● **PROMPT**
Look through the entries below for the line that contains "ML-DFT-r2SCAN predicts that BaIrO6Pd", then set down that line and each one after it exactly, through the last.

————————

Estimates, from a fitted model

ML-estimated Debye temperature [kelvin]:
SrBi2Ir is 160
Ag₁₂Sb₄S₁₃ is 130
Nb₄.₀₄Fe₈.₉₆ is 450
Mo₄Co₂As₈ is 370
La(MnRh)₂ is 220
La₀.₁₉Eu₀.₈₁Ni₀.₈₄Bi₂.₀₄ (P4/nmm, No. 129) is 160
Tm₂Cr₁₂As₇ is 360
CeNiSb is 250
Eu₃Rh₄Ge₄ is 240
Y3Pd4Ge4 is 300
Pb₂FeReO₆ is 290
GdCr₂Ni₄Ge₆ (P6/mmm, No. 191) is 400
Sm₂Pd₂S₇ is 280
Mg₂SiS₄ is 420
ZrHg2 is 200
Mo₃Sb₃.₀₆Te₃.₉₄ is 250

Crystal; Symmetry; Method; Remark; Top optical phonon [cm-1]
CaCoNpO6; P-31c; ML-HSE06; without LO-TO splitting; 751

Surrogate-model predictions (not calculations)

ML-DFT-r2SCAN predicts that BaIrO6Pd [P-31c] has a ΔE_f with SOC of -1.26 eV/atom.

ML-DFT-r2SCAN gives CaNi2O6U [P2_1/c] a ΔE_f with SOC of -2.51 eV/atom.

ML-DFT-r2SCAN gives Ag8Ca3Pd [R3m] a ΔE_f with SOC of -0.24 eV/atom.

ML-DFT-r2SCAN predicts that Au4La3In8 [C2/m] has a ΔE_f with SOC of -0.65 eV/atom.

————————

● **SOLUTION TO THIS TASK**
ML-DFT-r2SCAN predicts that BaIrO6Pd [P-31c] has a ΔE_f with SOC of -1.26 eV/atom.

ML-DFT-r2SCAN gives CaNi2O6U [P2_1/c] a ΔE_f with SOC of -2.51 eV/atom.

ML-DFT-r2SCAN gives Ag8Ca3Pd [R3m] a ΔE_f with SOC of -0.24 eV/atom.

ML-DFT-r2SCAN predicts that Au4La3In8 [C2/m] has a ΔE_f with SOC of -0.65 eV/atom.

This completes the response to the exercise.